• **YOUR TASK**:
Retype each line exactly as it stands, beginning at the first line of the material and finishing with the line that contains "According to r2SCAN+rVV10, Ca3CrS4".

• **SUPPLIED MATERIAL**:

- Opening Delimiter -

First-principles data

crystal  symmetry  functional  4d-projected electron count per Nb site in the occupied bands  mean energy of the filled niobium 4d states measured from the Fermi level [eV]  4s-projected electron count per Ga site in the occupied bands  mean energy of the filled gallium 4s states measured from the Fermi level [eV]  4p-projected electron count per Ga site in the occupied bands  mean energy of the filled gallium 4p states measured from the Fermi level [eV]
Nb5GaAs2  I4/mcm  DFT (r2SCAN)  4.3  -2.50  1.0  -7.60  2.3  -3.46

DFT results

According to r2SCAN+rVV10, Ca3CrS4 (Cmce) has a calculated direct gap Eg^dir of 1.35 eV.
According to r2SCANh, BPS3 (R3) has a calculated direct gap Eg^dir of 3.90 eV and a density of 2.26 g cm⁻³.
According to HSEsol, NaAgBrCl (P-6m2) has a calculated direct gap Eg^dir of 3.07 eV, a density of 3.75 g cm⁻³ and an energy relative to competing phases of 50 meV atom⁻¹.
At the HSE06 hybrid DFT level, LiAg2IrF6 (R-3) shows a calculated direct gap Eg^dir of 3.18 eV.
At the r2SCAN+D4 level, As4O4F12 (P-1) shows a calculated direct gap Eg^dir of 4.70 eV.
At the r2SCAN meta-GGA level, Ba3Hf2SnO9 (P-3m1) shows a calculated direct gap Eg^dir of 5.13 eV.
At the r2SCAN meta-GGA level, NaLa2RhO6 (P21/c) shows a calculated direct gap Eg^dir of 0.12 eV.
At the HSEsol level, Zn2PI (I-42d) shows a calculated direct gap Eg^dir of 2.77 eV, a calculated Eg (with SOC) of 2.61 eV, a density of 4.76 g cm⁻³ and an energy relative to competing phases of -4 meV atom⁻¹.
At the HSE06 hybrid DFT level, Rb2In3 (I4/mmm) shows a calculated direct gap Eg^dir of 0.54 eV.
At the r2SCANh level, HfTaO4 (C2/m) shows a calculated direct gap Eg^dir of 1.46 eV, a density of 9.71 g cm⁻³ and an energy relative to competing phases of 86 meV atom⁻¹.
According to HSE06 hybrid DFT, CsGeI3 (R3m) has a calculated direct gap Eg^dir of 1.41 eV. Measurements on CsGeI3 (R3m) find a band gap of 1.6 eV.
At the HSE06 hybrid DFT level, chalcopyrite LiAlTe2 shows a calculated direct gap Eg^dir of 3.12 eV, a density of 4.01 g cm⁻³ and an energy relative to competing phases of -68 meV atom⁻¹.
At the HSE06 hybrid DFT level, CsRb2Au3Te3 (R-3c) shows a calculated direct gap Eg^dir of 2.47 eV.
According to HSE06 hybrid DFT, NaAs2F7 (Pnnm) has a calculated direct gap Eg^dir of 6.65 eV.
According to HSE06 hybrid DFT, Al2CrSe4 (C2/m) has a calculated direct gap Eg^dir of 1.05 eV.
At the r2SCAN+rVV10 level, RbV2HSe2 (P4/mmm) shows a calculated direct gap Eg^dir of 0.77 eV.
At the HSE06 hybrid DFT level, BaZnOTe (Cmcm) shows a calculated direct gap Eg^dir of 2.50 eV, a density of 6.07 g cm⁻³ and an energy relative to competing phases of 108 meV atom⁻¹.
According to r2SCAN0, Cs2LiLaF6 (Fm-3m) has a calculated direct gap Eg^dir of 10.79 eV, a density of 4.88 g cm⁻³ and an energy relative to competing phases of 77 meV atom⁻¹.
According to GGA-PBE, LuHfTaO6 (C2/c) has a calculated direct gap Eg^dir of 2.97 eV.
According to r2SCANh, LiAgNiF6 (P42nm) has a calculated direct gap Eg^dir of 1.65 eV and a density of 4.64 g cm⁻³.
At the HSE06 hybrid DFT level, GaAsO4 (C2221) shows a calculated direct gap Eg^dir of 5.40 eV.
At the r2SCAN meta-GGA level, CsMnF4 (P4/mbm) shows a calculated direct gap Eg^dir of 1.53 eV.
At the HSE06 hybrid DFT level, K4Au(N3)2Cl (P-3m1) shows a calculated direct gap Eg^dir of 3.10 eV.
According to r2SCAN+rVV10, Eu3HSCl5 (Cm) has a calculated direct gap Eg^dir of 1.02 eV.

compound	case	theory	remark	result
amorphous InGaZnO₄	Zn atom (bonded to 4 O; 2.98 Å from the defect) at an O vacancy (charge +2; the missing O was bonded to 2 Ga and 1 Zn; nearest metals Ga at 2.1 Å, Zn at 2.2 Å, Ga at 2.6 Å, Zn at 3.0 Å and In at 3.2 Å)	LAK on r2SCAN geometries	such values missed their lab check; a learned potential made the glass; the sign means little, as η is near 1	quadrupole coupling C_Q of ⁶⁷Zn 27.8 MHz
alpha-quartz silica	Fe(Si), charge +1, spin 3/2, about C2 symmetry, nucleus: Fe with 4 O at 1.69 Å, part of the defect and with the most spin	hybrid DFT (HSE06)	transition-metal guests' couplings missed their lab check; the orbital term is left out, and may be large	isotropic ⁵⁷Fe hyperfine coupling a -13.7 MHz; axial ⁵⁷Fe hyperfine coupling b (A∥ = a + 2b) -3.68 MHz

r2SCAN + T-matrix and Boltzmann transport gives In on Si's site in β-Si3N4 (P63/m) (charge -1, no free-carrier scattering, 1e20 defects/cm³, averaged over directions) (remark: this method missed its lab check on dopants that give free carriers; the defect's scattering is probably a little low; may not be converged in the phonon mesh; this method makes the pure crystal's conductivity far too high) a thermal resistivity increment ΔW (300 K) of 11 m K/kW.
DD-PBE0 on r2SCAN+rVV10 geometries predicts that rutile-type TiO2 with 2 Sc and 2 Sb substituted on the Ti sublattice per 8-formula-unit cell (lowest-energy config. found, stress = 0, SG C2/m) (remark: not checked against measurements) has a calculated band gap of 3.56 eV.
rev-vdW-DF2 gives the reaction C2H5* → CH3CH* + H* on Pt(111) (remark: not checked against measurements) a ΔEr (each adsorbed species calculated separately) of -0.01 eV.
ωB97M-V//r2SCAN+rVV10 predicts that the reaction O-H* + Al(iBu)3 → O-Al(iBu)2* + isobutane (Al(iBu)3 = triisobutylaluminium) on a-SiO2 with a surface OH coverage of 4.1 per nm² (1.45 nm² of surface per supercell) (remark: r2SCAN+rVV10 missed its lab check on barriers; one patch of a glass that a learned potential made; the reference surface relaxed to a lower form; the slab has a lower form) has an apparent barrier (transition state vs. separated reactants) of -0.94 eV.
rev-vdW-DF2 predicts that CH3NH2 on Rh(111) has a shortest N–Rh bond length between adsorbate and surface of 2.14 angstrom, a r(C–H) within the adsorbate of 1.10 angstrom, a r(C–N) within the adsorbate of 1.48 angstrom and a r(N–H) within the adsorbate of 1.03 angstrom.
rev-vdW-DF2 gives CH3NH(ads) → CH3(ads) + NH(ads) on mixed-terminated (Co/Si) CoSi(100) a C-N bond length in the transition state (breaking bond) of 2.01 angstrom, a transition-state imaginary-mode wavenumber with immobile slab atoms, sign dropped of 582 cm^-1, a total net Bader charge of the adsorbed species in the TS geometry of -0.90 e and a zero-point energy correction to the forward activation energy of -0.14 eV.
PBE0-D3(BJ)//ωB97X-D3(BJ) predicts that the gas-phase proton-transfer reaction SiHCl3 + CH3CH(CH3)OH → SiHCl2OCH(CH3)2 + HCl has an enthalpy of reaction at 298 K of -23.6 kJ/mol.
LAK on r2SCAN geometries predicts that an O atom (bonded to 1 In and 3 Zn; 2.89 Å from the defect) at an O vacancy (charge 0; the missing O was bonded to 1 In and 2 Zn; nearest metals Zn at 1.4 Å, In at 1.7 Å, Zn at 1.8 Å, In at 3.2 Å and Zn at 3.5 Å) in amorphous InGaZnO4 (cooled at 270 K/ps) (remark: such values missed their lab check; a learned potential made the glass; the structure isn't a minimum in HSE06) has a NQCC C_Q for ¹⁷O of 1.93 MHz.
DFT (r2SCAN) predicts that a free-standing 1.12 nm thick (111) film of RuAl (Pm-3m) (13 atomic layers, both faces Al-terminated, with 6.5 H atoms/nm² adsorbed in an ordered layer on the top face, 300 K, current along [10-1], by projection on atomic spheres) has a fraction of the ballistic conductance carried by the adsorbed H atoms of 0.2 %, a G_layer/G_total (ballistic, layer 1 from the top, Al) of 1.4 %, a G_layer/G_total (ballistic, layer 2 from the top, Ru) of 16.9 %, a G_layer/G_total (ballistic, layer 3 from the top, Al) of 0.7 %, a G_layer/G_total (ballistic, layer 4 from the top, Ru) of 15.6 % and a G_layer/G_total (ballistic, layer 5 from the top, Al) of 0.3 %.
one-shot HSE06 on r2SCAN+rVV10 orbitals and geometries gives a freestanding Hf0.5Zr0.5O2 membrane with (111) faces and 5 cation layers, derived from the monoclinic P21/c polymorph (alternating Hf/Zr layers, coverage of 1 HF per 49 Å² surface cell on each side) (remark: this method missed its lab check; sensitive to the arrangement of H; the k-mesh can miss a band edge) a mean bulk-based ionization potential (IP) of the top and bottom surfaces of 8.42 eV.
PBEsol + Landauer transport predicts that Mn at the Σ5 (310)[001] symmetric tilt grain boundary of Cu (fcc) (solute in place of Cu, solute density per area 4.95 nm⁻²) (remark: the same calculation in r2SCAN missed its lab check on pure metals' clean boundaries; the functionals differ widely on the added resistance; what a magnetic solute adds depends strongly on the functional; may not be converged) has a specific resistance for spin-up electrons of 0.341 fΩ m² and a RA_↓ of 0.667 fΩ m².
RPBE + harmonic transition-state theory on rescaled rev-vdW-DF2 geometries and vibrations predicts that O diffusion in θ-CuAl2 toward the Al-terminated (001) surface (1.4 O/nm², most stable site at 2.15–5 Å depth → most stable site at depth ≤ 2.15 Å) (remark: not checked against measurements) has a decimal logarithm of the rate constant k in reciprocal seconds at 200 °C of 1.1, a decimal logarithm of the rate constant k in reciprocal seconds at 300 °C of 3.2 and a decimal logarithm of the rate constant k in reciprocal seconds at 400 °C of 4.7.
RPBE//r2SCAN+rVV10 predicts that the reaction In* + 3 F* + 3 SiBr4(g) → In vacancy + InBr3(g) + 3 SiFBr3(g) at a top In atom (originally bonded to 6 F) on InF3(01-12) (1.17 nm² cell) (remark: r2SCAN+rVV10 missed its lab check on which materials etch) has a ΔE_rxn per atom removed (overall reaction) of -0.35 eV.
DFT (r2SCAN) gives an extra Ga atom in OSG (SiCOH) with a CH3:Si ratio of 1:3 (EF − E_VBM = Eg/2) (remark: not checked against measurements; the glass is a bond-switching model) an energetically favored charge state of 1 e.
transition-state theory on rev-vdW-DF2//r2SCAN+rVV10 gives the reaction C4H9S* → C4H8 + SH* at a full inhibitor layer of butanethiol (bound by BuSH → C4H9S* + ½ H2; 5.7 per nm²) on clean (0001) surface of ruthenium (1.57 nm² of surface per supercell) (remark: r2SCAN+rVV10 missed its lab check on layers' densities and losses; a lower path may exist; the product isn't quite the equation's; with estimated vibrations) a log10 kr (reverse reaction, kr in s⁻¹) at 250 °C of 3.6.
rev-vdW-DF2 gives the reaction Al(C2H5)3* + Ti(N(CH3)2)2Cl2* → Al(C2H5)3Cl* + Ti(N(CH3)2)2Cl* on Al-terminated γ-TiAl(110) (remark: this method missed its lab check; close to its periodic image, so may depend on the cell's size; further bonds break past the saddle) an activation energy relative to the separately adsorbed reactants of 0.88 eV.
DFT (r2SCAN) gives monoclinic (P21/c) ZrO2 with Sc on 6.25% of the cation sites and Nb on 6.25% of the cation sites (stress-free, one quasi-random Zr28Sc2Nb2O64 cell) (remark: not checked against measurements) a mean electronic dielectric constant of 4.93.
rev-vdW-DF2 predicts that CO(ads) on Mo5Si3(110) with Si termination (remark: this method missed its lab check) has an adsorption energy (negative values indicate binding) of -1.63 eV and an E_f [CH4(g)/H2O(g)/H2(g) reference] of 1.12 eV.
HSE06-D3(BJ)//r2SCAN+rVV10 gives the reaction SiH2* → SiH* + H* (decomposition of an adsorbed fragment; the group's H moves to a surface Si atom that is two bonds from its site) bridging the two atoms of one dimer (Si and Si) on otherwise clean Si(001)-2x1 strained in plane by +1.5% (slab model with a 2.44 nm² lateral cell) (remark: not checked against measurements; the path was followed in a higher electronic state) an energy of reaction of 0.13 eV.
r2SCAN + Kubo-Greenwood on PBEsol geometries predicts that the amorphous phase of Cu80O20 (melt-and-quench structure, atoms held fixed) (remark: this method missed its lab check on glasses; a learned potential made the glass) has a ρ_res of 279 micro-ohm cm.
transition-state theory on CCSD(T)//PBE0-D3(BJ) gives the gas-phase reaction SnH3(iPr) → SnH2 + C3H8 (remark: not checked against measurements) a log10[k∞(200 °C)/s⁻¹] of -9.3, a log10[k∞(300 °C)/s⁻¹] of -5.3 and a log10[k∞(400 °C)/s⁻¹] of -2.5.
r2SCAN on r2SCAN+rVV10 geometries predicts that a C atom (in C4H13HfN2O; bonded to 3 H and N; one of 4 alike) of the adsorbed product of the step O-Hf(NMe2)3* + H2O → O-Hf(NMe2)2(OH)* + HNMe2 (earlier: Hf(NMe2)4 binds at O-H and loses NMe2 as HNMe2) on hydroxylated monoclinic HfO2(-111), with 2.3 terminal OH and 2.3 bridging OH per nm² (coverage 0.76 per nm²) (remark: the product may have lower forms) has a ground-state q_Bader(C) of 0.19 e, a Bader charge of C with the core hole (hole charge included) of -0.83 e, a screening electrons gained by the adsorbate with the core hole (Bader count, which overstates charge transfer) of 0.19 and a range of initial-state C 1s core-level shifts among like atoms (max − min) of 0.17 eV.
DFT (r2SCAN) gives molybdenum incorporated on the gallium sublattice in CuAu-ordered Ga0.5Al0.5As (P-4m2, no. 115) (chemically ordered alloy) a molybdenum Bader net charge at a total defect charge of +1 of 0.96 e.
RPBE ΔSCF on r2SCAN+rVV10 geometries gives a C atom (in C3NiO3; bonded to O and Ni, and to Ni of the surface) of reacted Ni(CO)4 (split into C3NiO3 (on Ni and Si) and CO (on Ni)) on clean (010) face of orthorhombic NiSi (Pnma, shortest axis b) (θ = 0.89 nm⁻²) (remark: its lab check passed, but had no case like this; the thin slab distorts; the surface is metastable, as it has a lower form; other products may be lower) a C 1s binding energy (referenced to the Fermi level, calibrated to one measured line) of 285.93 eV.
detailed balance with unit sticking on rev-vdW-DF2 gives SiCl2I2/IrSi(011), Si-terminated, axes b < a < c (remark: this method missed its lab check on binding energies) a log10 of the desorption rate constant in s⁻¹ at 200 °C of 8.8, a log10 of the desorption rate constant in s⁻¹ at 300 °C of 10.1 and a log10 of the desorption rate constant in s⁻¹ at 400 °C of 11.0.
ωB97M-V//ωB97X-D3(BJ) predicts that the gas-phase dissociative electron attachment e⁻ + VCl3(OEt) → VCl3 + OEt⁻ (remark: not checked against measurements) has a thermochemical reaction threshold ΔE(0 K) of 1.53 eV.
optB88-vdW//r2SCAN+rVV10 gives the reaction [C2H3O2]* + HfCl4 → Cl* + [C2H3O2]HfCl3* at a full inhibitor layer of acetic acid (bound by AcOH → C2H3O2* + ½ H2; 7.4 per nm²), less one molecule per cell, on clean (110) surface of tungsten (1.48 nm² of surface per supercell) (remark: not checked against measurements) an apparent barrier (transition state vs. separated reactants) of 0.76 eV, an activation energy from the adsorbed state of 1.23 eV and a ΔEr for forming the adsorbed products from the non-interacting reactants of 0.52 eV.
HISS predicts that O interstitial in amorphous Ga2O3 (where at net charge 0 the defect is a peroxide dumbbell, its two O ends bound to Ga at 2.07/2.08 Å and 1.92/1.96 Å respectively) (remark: a learned potential made the glass; not checked against measurements, and a related check on crystals missed; one site in one model) has a (0/−2) thermodynamic transition level below the conduction band edge of 2.02 eV and a (0/−2) thermodynamic transition level above the valence band edge of 2.46 eV.
rev-vdW-DF2 gives CH4* → CH3* + H* on Mo(110) a C-H bond length in the transition state (breaking bond) of 1.37 angstrom, a transition-state imaginary-mode wavenumber with immobile slab atoms, sign dropped of 1002 cm^-1, a total net Bader charge of the adsorbed species in the TS geometry of -0.33 e and a zero-point energy correction to the forward activation energy of -0.15 eV.
r2SCAN+rVV10 gives a 3-atom W cluster on bare CoSi2(111), ending in a Si-Co-Si trilayer (unreacted with the surface) (remark: this method missed its lab check; rests on an intact structure that is metastable against reacting with the surface) an energy of the heaped or upright form less the flat-lying form of 4.63 eV.
DFT (LDA) predicts that Ce-substituted Pca2₁ ZrO2, 6.25% of cation sites ((001) film with εxx = εyy = -3% in the film plane, one quasirandom Zr30Ce2O64 supercell, monodomain, index 1 for the long axis, index 3 for the polarization direction relative to fluorite) (remark: not checked against measurements) has a piezoelectric stress constant e31 of -0.29 C/m², a piezoelectric stress constant e32 of -2.05 C/m², a piezoelectric stress constant e15 of 0.12 C/m² and a piezoelectric stress constant e24 of 1.01 C/m².
scalar-relativistic r2SCAN predicts that the Sc–Ni pair (neutral atoms, isolated) (lowest-lying state found, classical elastic scattering, repulsive part of the interaction, Ni initially at rest, vs. Sc lab kinetic energy) (remark: not checked against measurements) has a nuclear stopping cross-section Sn(E) at E = 177 eV of 257 eV Å², a nuclear stopping cross-section Sn(E) at E = 530 eV of 477 eV Å², a nuclear stopping cross-section Sn(E) at E = 1766 eV of 869 eV Å² and a nuclear stopping cross-section Sn(E) at E = 5298 eV of 1320 eV Å².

- Closing Delimiter -

• **TASK ANSWER**:
First-principles data

crystal  symmetry  functional  4d-projected electron count per Nb site in the occupied bands  mean energy of the filled niobium 4d states measured from the Fermi level [eV]  4s-projected electron count per Ga site in the occupied bands  mean energy of the filled gallium 4s states measured from the Fermi level [eV]  4p-projected electron count per Ga site in the occupied bands  mean energy of the filled gallium 4p states measured from the Fermi level [eV]
Nb5GaAs2  I4/mcm  DFT (r2SCAN)  4.3  -2.50  1.0  -7.60  2.3  -3.46

DFT results

According to r2SCAN+rVV10, Ca3CrS4 (Cmce) has a calculated direct gap Eg^dir of 1.35 eV.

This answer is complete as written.